**Your goal**
In the records below, find the line that contains "r2SCAN+U+rVV10 run on" and the line that contains "r2SCAN meta-GGA run on monoclinic". Set down exactly those lines and every line between them, and nothing more.

**Information**
Simulation summary

r2SCAN+rVV10 run on rhombohedral K4Ac3PaSe8 [R-3m] finished: avg. Bader charge (K) = 0.80 e, avg. Bader charge (Ac) = 1.96 e, avg. Bader charge (Pa) = 1.99 e, avg. Bader charge (Se) = -1.39 e
r2SCAN+U+rVV10 run on monoclinic CsCoScCl6 [C2] finished: avg. Bader charge (Cs) = 0.90 e, avg. Bader charge (Co) = 1.29 e, avg. Bader charge (Sc) = 2.02 e, avg. Bader charge (Cl) = -0.70 e
r2SCAN meta-GGA run on monoclinic CuGe13Si17P [Pm] finished: avg. Bader charge (Cu) = -0.15 e, avg. Bader charge (Ge) = -0.18 e, avg. Bader charge (Si) = 0.20 e, avg. Bader charge (P) = -0.92 e
r2SCAN meta-GGA run on MnCoP6 [C2/m] finished: avg. Bader charge (Mn) = 0.80 e, avg. Bader charge (Co) = 0.22 e, avg. Bader charge (P) = -0.17 e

**Result**
r2SCAN+U+rVV10 run on monoclinic CsCoScCl6 [C2] finished: avg. Bader charge (Cs) = 0.90 e, avg. Bader charge (Co) = 1.29 e, avg. Bader charge (Sc) = 2.02 e, avg. Bader charge (Cl) = -0.70 e
r2SCAN meta-GGA run on monoclinic CuGe13Si17P [Pm] finished: avg. Bader charge (Cu) = -0.15 e, avg. Bader charge (Ge) = -0.18 e, avg. Bader charge (Si) = 0.20 e, avg. Bader charge (P) = -0.92 e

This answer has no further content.